= Required action =
Repeat exactly, and only, the lines below starting at the line that contains "Pt-on-Mo antisite (site" and ending at the line that contains "facet, 14.8 Å", inclusive of both.

**** Input ****

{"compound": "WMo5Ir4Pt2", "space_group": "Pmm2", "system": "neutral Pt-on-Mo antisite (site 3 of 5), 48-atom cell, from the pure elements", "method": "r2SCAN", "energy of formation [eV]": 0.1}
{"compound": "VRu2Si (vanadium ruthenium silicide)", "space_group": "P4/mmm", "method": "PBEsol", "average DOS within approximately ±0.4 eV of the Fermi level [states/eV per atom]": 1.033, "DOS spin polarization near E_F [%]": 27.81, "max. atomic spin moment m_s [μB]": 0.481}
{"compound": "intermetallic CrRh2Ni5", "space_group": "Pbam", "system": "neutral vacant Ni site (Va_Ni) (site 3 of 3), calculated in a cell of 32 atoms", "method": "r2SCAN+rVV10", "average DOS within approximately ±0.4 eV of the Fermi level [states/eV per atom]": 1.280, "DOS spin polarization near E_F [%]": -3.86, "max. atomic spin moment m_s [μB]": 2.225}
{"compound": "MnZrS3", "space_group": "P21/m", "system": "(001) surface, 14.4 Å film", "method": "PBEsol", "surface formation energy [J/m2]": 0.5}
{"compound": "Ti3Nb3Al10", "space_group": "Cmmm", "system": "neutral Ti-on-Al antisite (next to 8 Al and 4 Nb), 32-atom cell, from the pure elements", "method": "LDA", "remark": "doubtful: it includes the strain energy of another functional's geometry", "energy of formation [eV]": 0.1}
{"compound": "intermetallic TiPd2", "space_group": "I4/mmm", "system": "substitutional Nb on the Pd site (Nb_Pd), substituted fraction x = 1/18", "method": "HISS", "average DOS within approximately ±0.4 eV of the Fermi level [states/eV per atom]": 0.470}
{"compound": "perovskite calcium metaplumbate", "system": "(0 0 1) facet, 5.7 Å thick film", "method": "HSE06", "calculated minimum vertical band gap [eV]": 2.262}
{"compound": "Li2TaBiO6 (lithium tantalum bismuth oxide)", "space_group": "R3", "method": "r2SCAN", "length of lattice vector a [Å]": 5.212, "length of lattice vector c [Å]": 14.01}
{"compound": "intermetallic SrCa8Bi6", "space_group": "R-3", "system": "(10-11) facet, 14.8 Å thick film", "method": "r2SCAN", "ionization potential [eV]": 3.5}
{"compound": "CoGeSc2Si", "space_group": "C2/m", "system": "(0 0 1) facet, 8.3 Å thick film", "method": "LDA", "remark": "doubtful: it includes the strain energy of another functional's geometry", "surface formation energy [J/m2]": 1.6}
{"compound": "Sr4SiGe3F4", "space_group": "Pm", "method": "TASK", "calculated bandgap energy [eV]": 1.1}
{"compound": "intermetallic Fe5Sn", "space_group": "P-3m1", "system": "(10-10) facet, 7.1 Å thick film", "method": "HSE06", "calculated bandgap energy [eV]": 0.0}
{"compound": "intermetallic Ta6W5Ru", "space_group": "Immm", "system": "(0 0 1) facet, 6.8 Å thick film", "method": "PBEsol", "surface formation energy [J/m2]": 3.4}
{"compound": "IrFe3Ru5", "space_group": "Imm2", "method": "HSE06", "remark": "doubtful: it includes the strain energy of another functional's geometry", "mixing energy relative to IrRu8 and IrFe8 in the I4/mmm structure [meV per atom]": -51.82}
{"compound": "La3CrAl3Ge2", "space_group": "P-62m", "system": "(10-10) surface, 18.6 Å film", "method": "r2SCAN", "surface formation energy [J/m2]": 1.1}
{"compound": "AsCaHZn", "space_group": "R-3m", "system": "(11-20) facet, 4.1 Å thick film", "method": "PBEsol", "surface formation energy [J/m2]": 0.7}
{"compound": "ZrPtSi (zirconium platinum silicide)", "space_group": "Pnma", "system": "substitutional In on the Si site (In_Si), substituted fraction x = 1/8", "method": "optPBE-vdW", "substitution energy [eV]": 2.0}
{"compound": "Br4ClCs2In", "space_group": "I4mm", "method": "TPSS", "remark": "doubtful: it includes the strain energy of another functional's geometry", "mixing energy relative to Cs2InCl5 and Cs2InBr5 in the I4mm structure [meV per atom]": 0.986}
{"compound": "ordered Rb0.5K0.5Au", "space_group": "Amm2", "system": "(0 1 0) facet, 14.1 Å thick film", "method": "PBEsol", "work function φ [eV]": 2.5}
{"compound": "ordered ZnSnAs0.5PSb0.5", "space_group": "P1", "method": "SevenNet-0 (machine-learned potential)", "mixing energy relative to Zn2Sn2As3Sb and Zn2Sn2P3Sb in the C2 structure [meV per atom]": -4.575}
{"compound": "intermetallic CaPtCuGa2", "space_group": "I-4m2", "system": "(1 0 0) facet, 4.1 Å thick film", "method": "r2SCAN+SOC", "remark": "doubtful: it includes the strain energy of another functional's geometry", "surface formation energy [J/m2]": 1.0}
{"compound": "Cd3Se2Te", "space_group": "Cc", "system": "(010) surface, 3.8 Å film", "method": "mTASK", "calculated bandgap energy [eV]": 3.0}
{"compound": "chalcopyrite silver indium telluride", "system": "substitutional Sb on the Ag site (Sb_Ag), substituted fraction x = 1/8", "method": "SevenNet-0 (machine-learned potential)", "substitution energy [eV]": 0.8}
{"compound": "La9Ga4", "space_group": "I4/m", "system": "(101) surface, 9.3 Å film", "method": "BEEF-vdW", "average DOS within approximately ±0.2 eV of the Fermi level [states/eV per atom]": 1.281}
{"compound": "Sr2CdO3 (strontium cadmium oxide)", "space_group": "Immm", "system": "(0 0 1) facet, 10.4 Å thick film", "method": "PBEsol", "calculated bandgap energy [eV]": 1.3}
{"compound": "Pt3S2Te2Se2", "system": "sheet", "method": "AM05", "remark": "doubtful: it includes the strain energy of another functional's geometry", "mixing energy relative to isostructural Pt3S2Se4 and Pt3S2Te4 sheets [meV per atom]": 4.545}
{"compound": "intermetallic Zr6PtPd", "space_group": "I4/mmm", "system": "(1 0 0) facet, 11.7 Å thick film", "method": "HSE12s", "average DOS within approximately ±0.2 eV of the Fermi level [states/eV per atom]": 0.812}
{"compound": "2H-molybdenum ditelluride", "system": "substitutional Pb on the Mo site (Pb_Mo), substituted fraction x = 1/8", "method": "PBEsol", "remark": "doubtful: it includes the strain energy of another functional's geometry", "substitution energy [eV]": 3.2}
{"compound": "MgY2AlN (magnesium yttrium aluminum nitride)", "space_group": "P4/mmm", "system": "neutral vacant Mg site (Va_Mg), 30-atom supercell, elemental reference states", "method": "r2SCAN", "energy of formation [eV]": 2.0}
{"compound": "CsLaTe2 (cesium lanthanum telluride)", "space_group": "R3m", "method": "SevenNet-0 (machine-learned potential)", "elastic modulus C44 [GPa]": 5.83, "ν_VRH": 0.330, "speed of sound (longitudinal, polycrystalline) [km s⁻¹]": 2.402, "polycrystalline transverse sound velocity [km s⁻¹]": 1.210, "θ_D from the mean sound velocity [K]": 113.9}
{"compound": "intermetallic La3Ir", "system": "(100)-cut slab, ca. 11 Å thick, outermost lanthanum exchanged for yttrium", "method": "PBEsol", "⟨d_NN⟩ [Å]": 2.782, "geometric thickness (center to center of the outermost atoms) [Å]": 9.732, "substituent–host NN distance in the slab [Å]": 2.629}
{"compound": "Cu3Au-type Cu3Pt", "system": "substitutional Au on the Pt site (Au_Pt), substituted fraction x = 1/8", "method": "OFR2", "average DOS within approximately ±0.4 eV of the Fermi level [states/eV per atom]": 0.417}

****
**** Input ****

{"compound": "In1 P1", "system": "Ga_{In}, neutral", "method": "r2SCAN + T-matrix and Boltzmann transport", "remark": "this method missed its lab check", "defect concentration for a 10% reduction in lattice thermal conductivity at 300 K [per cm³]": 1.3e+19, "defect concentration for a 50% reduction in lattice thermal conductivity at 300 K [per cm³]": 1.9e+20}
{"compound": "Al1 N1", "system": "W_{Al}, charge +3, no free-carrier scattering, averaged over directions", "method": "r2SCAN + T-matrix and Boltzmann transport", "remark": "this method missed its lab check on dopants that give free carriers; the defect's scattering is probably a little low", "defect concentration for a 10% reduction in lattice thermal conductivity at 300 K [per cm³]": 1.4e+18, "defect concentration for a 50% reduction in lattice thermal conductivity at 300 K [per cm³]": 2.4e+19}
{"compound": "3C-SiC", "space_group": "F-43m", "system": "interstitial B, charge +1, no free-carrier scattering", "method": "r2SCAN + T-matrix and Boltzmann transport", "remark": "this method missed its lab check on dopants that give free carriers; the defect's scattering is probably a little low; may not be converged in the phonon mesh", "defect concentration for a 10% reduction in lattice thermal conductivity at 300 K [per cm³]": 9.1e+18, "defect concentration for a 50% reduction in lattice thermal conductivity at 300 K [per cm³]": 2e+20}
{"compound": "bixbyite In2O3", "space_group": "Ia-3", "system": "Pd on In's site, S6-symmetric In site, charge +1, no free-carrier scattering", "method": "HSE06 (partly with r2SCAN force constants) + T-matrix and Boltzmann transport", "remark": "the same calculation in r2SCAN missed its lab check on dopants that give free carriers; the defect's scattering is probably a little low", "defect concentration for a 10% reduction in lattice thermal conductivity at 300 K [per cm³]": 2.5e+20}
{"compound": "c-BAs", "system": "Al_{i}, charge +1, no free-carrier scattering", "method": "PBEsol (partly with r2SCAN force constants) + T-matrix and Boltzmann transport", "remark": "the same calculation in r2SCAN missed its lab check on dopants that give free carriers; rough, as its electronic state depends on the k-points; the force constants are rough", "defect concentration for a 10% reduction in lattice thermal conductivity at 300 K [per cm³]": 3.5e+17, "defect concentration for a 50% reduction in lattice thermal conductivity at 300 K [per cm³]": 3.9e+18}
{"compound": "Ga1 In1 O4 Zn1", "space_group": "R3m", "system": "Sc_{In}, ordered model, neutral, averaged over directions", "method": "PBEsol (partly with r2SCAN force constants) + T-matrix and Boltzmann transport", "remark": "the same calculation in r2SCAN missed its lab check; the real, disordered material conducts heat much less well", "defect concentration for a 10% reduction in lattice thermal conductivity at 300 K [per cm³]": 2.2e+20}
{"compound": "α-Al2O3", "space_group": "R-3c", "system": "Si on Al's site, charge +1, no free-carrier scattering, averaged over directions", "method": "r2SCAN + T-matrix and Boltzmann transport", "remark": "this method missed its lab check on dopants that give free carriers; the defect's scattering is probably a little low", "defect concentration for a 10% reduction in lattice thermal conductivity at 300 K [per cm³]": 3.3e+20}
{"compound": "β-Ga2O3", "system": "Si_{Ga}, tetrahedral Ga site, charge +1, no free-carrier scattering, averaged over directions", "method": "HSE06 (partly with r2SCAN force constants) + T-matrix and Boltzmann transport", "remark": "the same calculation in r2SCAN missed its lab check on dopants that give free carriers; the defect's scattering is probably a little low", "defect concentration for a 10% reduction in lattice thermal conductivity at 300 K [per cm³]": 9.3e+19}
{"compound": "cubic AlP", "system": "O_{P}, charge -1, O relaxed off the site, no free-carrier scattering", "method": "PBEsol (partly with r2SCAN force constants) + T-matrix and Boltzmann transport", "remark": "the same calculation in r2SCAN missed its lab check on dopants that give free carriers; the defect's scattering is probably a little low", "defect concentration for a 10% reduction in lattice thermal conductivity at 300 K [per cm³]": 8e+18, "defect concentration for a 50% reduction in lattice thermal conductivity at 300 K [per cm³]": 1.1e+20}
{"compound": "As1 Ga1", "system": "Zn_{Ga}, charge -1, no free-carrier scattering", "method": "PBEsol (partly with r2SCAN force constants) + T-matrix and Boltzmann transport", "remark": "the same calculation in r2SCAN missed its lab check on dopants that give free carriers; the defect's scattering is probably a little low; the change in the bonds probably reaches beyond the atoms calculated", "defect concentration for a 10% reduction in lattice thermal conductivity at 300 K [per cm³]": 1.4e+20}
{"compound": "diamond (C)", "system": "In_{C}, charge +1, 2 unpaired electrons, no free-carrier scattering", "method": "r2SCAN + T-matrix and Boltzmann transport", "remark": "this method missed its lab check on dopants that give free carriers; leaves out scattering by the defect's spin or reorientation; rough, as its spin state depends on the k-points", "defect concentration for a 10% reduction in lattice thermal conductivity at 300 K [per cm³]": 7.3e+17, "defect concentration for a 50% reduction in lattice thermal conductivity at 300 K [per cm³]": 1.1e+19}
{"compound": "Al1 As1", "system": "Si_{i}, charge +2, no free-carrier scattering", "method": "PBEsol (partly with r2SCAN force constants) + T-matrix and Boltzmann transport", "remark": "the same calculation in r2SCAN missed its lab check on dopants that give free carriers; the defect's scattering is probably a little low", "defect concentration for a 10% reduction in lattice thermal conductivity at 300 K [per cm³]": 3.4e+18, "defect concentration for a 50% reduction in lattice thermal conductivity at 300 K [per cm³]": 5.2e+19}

****

= Result of the exercise =
{"compound": "WMo5Ir4Pt2", "space_group": "Pmm2", "system": "neutral Pt-on-Mo antisite (site 3 of 5), 48-atom cell, from the pure elements", "method": "r2SCAN", "energy of formation [eV]": 0.1}
{"compound": "VRu2Si (vanadium ruthenium silicide)", "space_group": "P4/mmm", "method": "PBEsol", "average DOS within approximately ±0.4 eV of the Fermi level [states/eV per atom]": 1.033, "DOS spin polarization near E_F [%]": 27.81, "max. atomic spin moment m_s [μB]": 0.481}
{"compound": "intermetallic CrRh2Ni5", "space_group": "Pbam", "system": "neutral vacant Ni site (Va_Ni) (site 3 of 3), calculated in a cell of 32 atoms", "method": "r2SCAN+rVV10", "average DOS within approximately ±0.4 eV of the Fermi level [states/eV per atom]": 1.280, "DOS spin polarization near E_F [%]": -3.86, "max. atomic spin moment m_s [μB]": 2.225}
{"compound": "MnZrS3", "space_group": "P21/m", "system": "(001) surface, 14.4 Å film", "method": "PBEsol", "surface formation energy [J/m2]": 0.5}
{"compound": "Ti3Nb3Al10", "space_group": "Cmmm", "system": "neutral Ti-on-Al antisite (next to 8 Al and 4 Nb), 32-atom cell, from the pure elements", "method": "LDA", "remark": "doubtful: it includes the strain energy of another functional's geometry", "energy of formation [eV]": 0.1}
{"compound": "intermetallic TiPd2", "space_group": "I4/mmm", "system": "substitutional Nb on the Pd site (Nb_Pd), substituted fraction x = 1/18", "method": "HISS", "average DOS within approximately ±0.4 eV of the Fermi level [states/eV per atom]": 0.470}
{"compound": "perovskite calcium metaplumbate", "system": "(0 0 1) facet, 5.7 Å thick film", "method": "HSE06", "calculated minimum vertical band gap [eV]": 2.262}
{"compound": "Li2TaBiO6 (lithium tantalum bismuth oxide)", "space_group": "R3", "method": "r2SCAN", "length of lattice vector a [Å]": 5.212, "length of lattice vector c [Å]": 14.01}
{"compound": "intermetallic SrCa8Bi6", "space_group": "R-3", "system": "(10-11) facet, 14.8 Å thick film", "method": "r2SCAN", "ionization potential [eV]": 3.5}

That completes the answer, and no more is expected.